Please filter the listing for the string "lived" and copy each matching line.
'''
Formula, Case, Theory, Remark, Change in adsorption energy relative to the clean surface (positive = weaker binding) [eV]
H(ads) on Ru(0001) predosed with H to 5.0 atoms per nm², 1.59 nm² cell, RPBE//rev-vdW-DF2, the same calculation in rev-vdW-DF2 missed its lab check on clean surfaces; the clean surface's cell may differ in width, 0.03
Al(CH3)3 on the (110) surface of molybdenum precovered with 3.6 CH3 species per nm², 1.12 nm² cell, r2SCAN+rVV10//rev-vdW-DF2, the same calculation in rev-vdW-DF2 missed its lab check on clean surfaces; an adsorbed state may be short-lived, 0.35
HCOOH on Cl-precovered Rh(111) (6.0 Cl/nm²), 1.01 nm² cell, RPBE//rev-vdW-DF2, the same calculation in rev-vdW-DF2 missed its lab check on clean surfaces; an adsorbed state may be short-lived, 0.21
Compound	Symmetry	Case	Theory	Result
Tc$_4$Fe$_3$Ga$_2$	P-1	-	r2SCAN	minimum swap energy ΔE$_{swap}$ over pairs of unlike atoms -0.06 eV
AgAl$_3$As$_2$Te$_2$	Pm	-	r²SCAN+rVV10	net magnetization 0.00 μB per atom
zinc orthosilicate-II	-	interstitial Cu	the study of a defect (r²SCAN, against HSE06's band edges)	defect formation energy E$_f$ (E$_F$ at midgap, most favorable chemical potentials) 1.92 eV; interstitial formation energy at mid-gap (elemental reference) 1.92 eV
NiAl31O48	P1	-	r2SCAN	V/N 8.5 Å3/atom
Calculated properties

crystal	case	method	C-Mg bond length (6 nearest Mg atoms) [Å]	C–Mg stretching force constant for the 6 nearest Mg neighbors [eV/Å²]
B1 magnesium oxide	substitutional C on the O site (C_O), neutral, 2 unpaired electrons	r2SCAN	2.17	4.4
* ZrPd2Cu in I4/mmm: WC DOS near E_F (about ±0.2 eV) 0.394 states/eV per atom, mean Fermi speed 5.133 10⁵ m/s
* W2Al, (11-20)-cut slab, about 13 Å thick ({110} on the underlying cubic axes), with Ge for the outermost Al: SG4 DOS near E_F (about ±0.2 eV) 0.527 states/eV per atom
{"formula": "monoclinic CsGaPu2Cl8", "sg": "P2/m, monoclinic", "xc": "r²SCAN+rVV10", "electron effective mass for density of states calculations [m_e]": 7.4, "conduction band effective density of states N_c at 300 K [cm^-3]": 5.1e+20, "gap to the next-higher conduction band in the same spin channel [eV]": 0.00, "absolute energy difference between the majority- and minority-spin conduction band edges [eV]": 1.62, "m_h* [m_e]": 9.3, "hole density-of-states effective mass [m_e]": 5.5}
{"formula": "monoclinic Ca2SnGeSe4", "sg": "P2/m, monoclinic", "xc": "r²SCAN+rVV10", "electron effective mass for density of states calculations [m_e]": 0.30, "conduction band effective density of states N_c at 300 K [cm^-3]": 4.2e+18, "ΔE to next CB [eV]": 0.68, "m_h* [m_e]": 0.39, "hole density-of-states effective mass [m_e]": 0.36, "effective density of states for holes at T = 300 K [cm^-3]": 5.3e+18}
{"formula": "Ag4ZnF6", "sg": "P4/mnc", "xc": "DFT (r2SCAN)", "electron effective mass for density of states calculations [m_e]": 0.46, "conduction band effective density of states N_c at 300 K [cm^-3]": 7.8e+18, "ΔE to next CB [eV]": 3.08, "m_h* [m_e]": 6.2, "hole density-of-states effective mass [m_e]": 8.3, "effective density of states for holes at T = 300 K [cm^-3]": 6e+20}
{"formula": "triclinic KTl2TiCl6", "sg": "P-1, triclinic", "xc": "r²SCAN+U+rVV10", "electron effective mass for density of states calculations [m_e]": 4.2, "conduction band effective density of states N_c at 300 K [cm^-3]": 2.1e+20, "gap to the next-higher conduction band in the same spin channel [eV]": 0.01, "absolute energy difference between the majority- and minority-spin conduction band edges [eV]": 0.59, "m_h* [m_e]": 4.6, "hole density-of-states effective mass [m_e]": 4.1}
{"formula": "α-CdP2O6", "xc": "DFT (r2SCAN)", "electron effective mass for density of states calculations [m_e]": 0.53, "conduction band effective density of states N_c at 300 K [cm^-3]": 9.7e+18, "ΔE to next CB [eV]": 0.58, "m_h* [m_e]": 5.0, "hole density-of-states effective mass [m_e]": 4.1, "effective density of states for holes at T = 300 K [cm^-3]": 2.1e+20}
{"formula": "Bi2Pt2O7 pyrochlore", "xc": "DFT (r2SCAN)", "electron effective mass for density of states calculations [m_e]": 4.3, "conduction band effective density of states N_c at 300 K [cm^-3]": 2.2e+20, "ΔE to next CB [eV]": 0.00, "m_h* [m_e]": 1.6, "hole density-of-states effective mass [m_e]": 3.5, "effective density of states for holes at T = 300 K [cm^-3]": 1.7e+20}
{"formula": "CeVI6", "sg": "P-31m", "xc": "r²SCAN+U+rVV10", "electron effective mass for density of states calculations [m_e]": 6.8, "conduction band effective density of states N_c at 300 K [cm^-3]": 4.5e+20, "gap to the next-higher conduction band in the same spin channel [eV]": 0.17, "absolute energy difference between the majority- and minority-spin conduction band edges [eV]": 0.40, "m_h* [m_e]": 5.0, "hole density-of-states effective mass [m_e]": 4.5}
{"formula": "rhombohedral CaBi2Te4", "sg": "R-3m, rhombohedral", "xc": "r²SCAN+rVV10", "electron effective mass for density of states calculations [m_e]": 0.26, "conduction band effective density of states N_c at 300 K [cm^-3]": 3.3e+18, "ΔE to next CB [eV]": 0.27, "m_h* [m_e]": 0.58, "hole density-of-states effective mass [m_e]": 0.60, "effective density of states for holes at T = 300 K [cm^-3]": 1.2e+19}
'''
■ RESULT
Al(CH3)3 on the (110) surface of molybdenum precovered with 3.6 CH3 species per nm², 1.12 nm² cell, r2SCAN+rVV10//rev-vdW-DF2, the same calculation in rev-vdW-DF2 missed its lab check on clean surfaces; an adsorbed state may be short-lived, 0.35
HCOOH on Cl-precovered Rh(111) (6.0 Cl/nm²), 1.01 nm² cell, RPBE//rev-vdW-DF2, the same calculation in rev-vdW-DF2 missed its lab check on clean surfaces; an adsorbed state may be short-lived, 0.21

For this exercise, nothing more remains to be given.